ACTIVITY: What is needed is an exact copy of every entry below.
--- INPUT DATA ---
Properties predicted by machine learning for possibly hypothetical materials (not calculations):

[ML-r2SCAN] AgY₂P₃Se₁₆N₂ (C2/m): hole density of states mass = 3.40 m_e
[ML-r²SCAN+rVV10] BaAu2AsS4 (I222): hole density of states mass = 1.77 m_e
[ML-r²SCAN+rVV10] GaPO₄ (I4̄): hole density of states mass = 15.6 m_e
[ML-r²SCAN+rVV10] Ag₃K₂RbAs₂ (P4₂/mmc): hole density of states mass = 1.90 m_e
[ML-r2SCAN] ordered Rb₁.₅Na₀.₅SeO₃ (P3̄m1): hole density of states mass = 10.6 m_e
[ML-r2SCAN] KHTeO₄ (P2₁2₁2₁): hole density of states mass = 15.3 m_e
[ML-r²SCAN+rVV10] PdRb₂I₄Cl₂ (P2₁2₁2₁): hole density of states mass = 2.02 m_e
[ML-r²SCAN+rVV10] ordered Cs₀.₅K₀.₅HBr₂ (I222): hole density of states mass = 5.7 m_e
---
REPLY:
Properties predicted by machine learning for possibly hypothetical materials (not calculations):

[ML-r2SCAN] AgY₂P₃Se₁₆N₂ (C2/m): hole density of states mass = 3.40 m_e
[ML-r²SCAN+rVV10] BaAu2AsS4 (I222): hole density of states mass = 1.77 m_e
[ML-r²SCAN+rVV10] GaPO₄ (I4̄): hole density of states mass = 15.6 m_e
[ML-r²SCAN+rVV10] Ag₃K₂RbAs₂ (P4₂/mmc): hole density of states mass = 1.90 m_e
[ML-r2SCAN] ordered Rb₁.₅Na₀.₅SeO₃ (P3̄m1): hole density of states mass = 10.6 m_e
[ML-r2SCAN] KHTeO₄ (P2₁2₁2₁): hole density of states mass = 15.3 m_e
[ML-r²SCAN+rVV10] PdRb₂I₄Cl₂ (P2₁2₁2₁): hole density of states mass = 2.02 m_e
[ML-r²SCAN+rVV10] ordered Cs₀.₅K₀.₅HBr₂ (I222): hole density of states mass = 5.7 m_e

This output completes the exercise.